Exercise description
From the line with "isolated neutral Tc–Ir" through the line with "isolated neutral B–N", inclusive, return each line of the data below exactly and leave the rest out.
####################
Formula  Case  Functional  Remark  Result
isolated neutral Li–In atom pair  zero of energy at infinitely separated atoms, lowest electronic state obtained  scalar-relativistic PBE0  not checked against measurements  interaction energy (1.4 Å apart) 7.362 eV; interaction energy (1.5 Å apart) 5.174 eV; interaction energy (1.6 Å apart) 3.610 eV; interaction energy (1.8 Å apart) 1.670 eV; interaction energy (2 Å apart) 0.563 eV; interaction energy (2.2 Å apart) -0.181 eV
isolated neutral B–V atom pair  zero of energy at infinitely separated atoms, lowest electronic state obtained  scalar-relativistic ωB97M-V  not checked against measurements  interaction energy (0.1 Å apart) 8468.6 eV; interaction energy (0.125 Å apart) 5947.7 eV; interaction energy (0.15 Å apart) 4388.0 eV; interaction energy (0.2 Å apart) 2588.9 eV; interaction energy (0.25 Å apart) 1623.0 eV; interaction energy (0.3 Å apart) 1067.0 eV
isolated neutral Cl–Ni atom pair  zero of energy at infinitely separated atoms, lowest electronic state obtained  scalar-relativistic Hartree-Fock  not checked against measurements  interaction energy (1.8 Å apart) -0.509 eV
isolated neutral K–Nb atom pair  zero of energy at infinitely separated atoms, lowest electronic state obtained  scalar-relativistic CCSD(T)  not checked against measurements  interaction energy (1.4 Å apart) 26.87 eV; interaction energy (1.5 Å apart) 18.20 eV; interaction energy (1.6 Å apart) 12.24 eV; interaction energy (1.8 Å apart) 5.409 eV
isolated neutral Sc–Nb atom pair  zero of energy at infinitely separated atoms, lowest electronic state obtained  scalar-relativistic LDA  not checked against measurements  interaction energy (0.25 Å apart) 9046.5 eV; interaction energy (0.3 Å apart) 5989.3 eV; interaction energy (0.35 Å apart) 4103.6 eV; interaction energy (0.4 Å apart) 2829.1 eV; interaction energy (0.45 Å apart) 2021.7 eV; interaction energy (0.5 Å apart) 1488.3 eV
isolated neutral Tc–Ir atom pair  zero of energy at infinitely separated atoms, lowest electronic state obtained  scalar-relativistic CCSD(T)  not checked against measurements; lacks spin-orbit coupling, which matters here; less sure, as one determinant describes the pair poorly  interaction energy (1.8 Å apart) -0.175 eV
isolated neutral B–N atom pair  zero of energy at infinitely separated atoms, lowest electronic state obtained  scalar-relativistic MP2  not checked against measurements  interaction energy (0.7 Å apart) 35.51 eV; interaction energy (0.8 Å apart) 16.74 eV; interaction energy (0.9 Å apart) 6.011 eV; interaction energy (1 Å apart) 0.196 eV
an isolated pair of neutral Pd and W atoms  lowest electronic state found, relative to the separate atoms  scalar-relativistic Hartree-Fock  not checked against measurements; lacks spin-orbit coupling, which matters here  interaction energy (1.1 Å apart) 147.1 eV; interaction energy (1.2 Å apart) 91.69 eV; interaction energy (1.3 Å apart) 57.92 eV; interaction energy (1.4 Å apart) 36.87 eV; interaction energy (1.5 Å apart) 23.85 eV; interaction energy (1.6 Å apart) 15.59 eV
isolated neutral Ni–Ge atom pair  zero of energy at infinitely separated atoms, lowest electronic state obtained  scalar-relativistic CCSD(T)  not checked against measurements  interaction energy (0.25 Å apart) 9279.0 eV; interaction energy (0.7 Å apart) 452.8 eV; interaction energy (0.8 Å apart) 268.4 eV; interaction energy (0.9 Å apart) 161.3 eV; interaction energy (1.1 Å apart) 56.74 eV; interaction energy (1.2 Å apart) 33.86 eV
isolated neutral Y–Cd atom pair  zero of energy at infinitely separated atoms, lowest electronic state obtained  scalar-relativistic r²SCAN  not checked against measurements  interaction energy (0.7 Å apart) 938.0 eV; interaction energy (0.8 Å apart) 562.3 eV; interaction energy (0.9 Å apart) 341.2 eV; interaction energy (1 Å apart) 214.0 eV; interaction energy (1.1 Å apart) 138.6 eV; interaction energy (1.2 Å apart) 92.06 eV
isolated neutral Li–Mg atom pair  zero of energy at infinitely separated atoms, lowest electronic state obtained  scalar-relativistic Hartree-Fock  not checked against measurements  interaction energy (2 Å apart) 1.731 eV; interaction energy (2.2 Å apart) 0.995 eV; interaction energy (2.4 Å apart) 0.522 eV; interaction energy (2.6 Å apart) 0.245 eV
isolated neutral N–Br atom pair  zero of energy at infinitely separated atoms, lowest electronic state obtained  scalar-relativistic MP2  not checked against measurements; less sure, as one determinant describes the pair poorly  interaction energy (0.3 Å apart) 2067.4 eV; interaction energy (0.35 Å apart) 1414.0 eV
an isolated pair of neutral Mg and Pd atoms  lowest electronic state found, relative to the separate atoms  scalar-relativistic r²SCAN  not checked against measurements  interaction energy (0.2 Å apart) 10062.1 eV; interaction energy (0.25 Å apart) 6172.3 eV; interaction energy (0.3 Å apart) 4045.0 eV; interaction energy (0.35 Å apart) 2808.0 eV; interaction energy (0.4 Å apart) 2017.7 eV; interaction energy (0.45 Å apart) 1455.7 eV
isolated neutral Nb–Os atom pair  zero of energy at infinitely separated atoms, lowest electronic state obtained  scalar-relativistic ωB97M-V  not checked against measurements; lacks spin-orbit coupling, which matters here  interaction energy (1.8 Å apart) -2.424 eV; interaction energy (2 Å apart) -3.600 eV
an isolated pair of neutral Be and Rh atoms  lowest electronic state found, relative to the separate atoms  scalar-relativistic MP2  not checked against measurements  interaction energy (1.5 Å apart) -0.910 eV; interaction energy (1.6 Å apart) -1.998 eV
isolated neutral Al–Kr atom pair  zero of energy at infinitely separated atoms, lowest electronic state obtained  scalar-relativistic LDA  not checked against measurements  interaction energy (3 Å apart) -0.102 eV; interaction energy (3.25 Å apart) -0.118 eV
isolated neutral He–Os atom pair  zero of energy at infinitely separated atoms, lowest electronic state obtained  scalar-relativistic r²SCAN  not checked against measurements; lacks spin-orbit coupling, which matters here  interaction energy (0.6 Å apart) 141.3 eV; interaction energy (0.7 Å apart) 81.94 eV; interaction energy (0.8 Å apart) 48.79 eV; interaction energy (0.9 Å apart) 29.31 eV; interaction energy (1 Å apart) 17.59 eV; interaction energy (1.1 Å apart) 10.53 eV
isolated neutral Li–Mn atom pair  zero of energy at infinitely separated atoms, lowest electronic state obtained  scalar-relativistic r²SCAN  not checked against measurements  interaction energy (1.3 Å apart) 5.605 eV; interaction energy (1.4 Å apart) 4.078 eV; interaction energy (1.5 Å apart) 2.971 eV; interaction energy (1.6 Å apart) 2.127 eV; interaction energy (1.8 Å apart) 0.961 eV; interaction energy (2 Å apart) 0.279 eV
an isolated pair of neutral In and Hg atoms  lowest electronic state found, relative to the separate atoms  scalar-relativistic LDA  not checked against measurements  interaction energy (0.9 Å apart) 511.1 eV; interaction energy (1 Å apart) 325.9 eV; interaction energy (1.1 Å apart) 211.6 eV; interaction energy (1.2 Å apart) 139.3 eV; interaction energy (1.3 Å apart) 90.87 eV; interaction energy (1.4 Å apart) 59.46 eV
isolated neutral Al–Hf atom pair  zero of energy at infinitely separated atoms, lowest electronic state obtained  scalar-relativistic MP2  not checked against measurements; lacks spin-orbit coupling, which matters here  interaction energy (0.9 Å apart) 173.2 eV; interaction energy (1 Å apart) 113.5 eV; interaction energy (1.1 Å apart) 74.27 eV; interaction energy (1.2 Å apart) 48.42 eV; interaction energy (1.3 Å apart) 31.78 eV; interaction energy (1.4 Å apart) 20.91 eV
isolated neutral Se–Zr atom pair  zero of energy at infinitely separated atoms, lowest electronic state obtained  scalar-relativistic r²SCAN  not checked against measurements; r2SCAN's free Zr atom has a configuration that isn't the lowest in CCSD(T)  interaction energy (1.6 Å apart) 10.43 eV; interaction energy (1.8 Å apart) 0.748 eV; interaction energy (2 Å apart) -3.506 eV; interaction energy (2.2 Å apart) -5.001 eV
an isolated pair of neutral C and Cs atoms  lowest electronic state found, relative to the separate atoms  scalar-relativistic ωB97M-V  not checked against measurements  interaction energy (1 Å apart) 69.84 eV; interaction energy (1.1 Å apart) 44.73 eV; interaction energy (1.2 Å apart) 28.31 eV; interaction energy (1.3 Å apart) 17.79 eV; interaction energy (1.4 Å apart) 11.10 eV; interaction energy (1.5 Å apart) 6.850 eV
isolated neutral Al–In atom pair  zero of energy at infinitely separated atoms, lowest electronic state obtained  scalar-relativistic CCSD(T)  not checked against measurements  interaction energy (0.5 Å apart) 1201.6 eV; interaction energy (0.6 Å apart) 693.3 eV; interaction energy (0.7 Å apart) 429.6 eV; interaction energy (0.8 Å apart) 274.8 eV; interaction energy (0.9 Å apart) 170.8 eV; interaction energy (1 Å apart) 107.0 eV
isolated neutral Na–Se atom pair  zero of energy at infinitely separated atoms, lowest electronic state obtained  scalar-relativistic LDA  not checked against measurements  interaction energy (1.1 Å apart) 37.92 eV; interaction energy (1.2 Å apart) 25.26 eV; interaction energy (1.3 Å apart) 17.05 eV; interaction energy (1.4 Å apart) 11.42 eV; interaction energy (1.5 Å apart) 7.389 eV; interaction energy (1.6 Å apart) 4.444 eV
####################
Exercise answer
isolated neutral Tc–Ir atom pair  zero of energy at infinitely separated atoms, lowest electronic state obtained  scalar-relativistic CCSD(T)  not checked against measurements; lacks spin-orbit coupling, which matters here; less sure, as one determinant describes the pair poorly  interaction energy (1.8 Å apart) -0.175 eV
isolated neutral B–N atom pair  zero of energy at infinitely separated atoms, lowest electronic state obtained  scalar-relativistic MP2  not checked against measurements  interaction energy (0.7 Å apart) 35.51 eV; interaction energy (0.8 Å apart) 16.74 eV; interaction energy (0.9 Å apart) 6.011 eV; interaction energy (1 Å apart) 0.196 eV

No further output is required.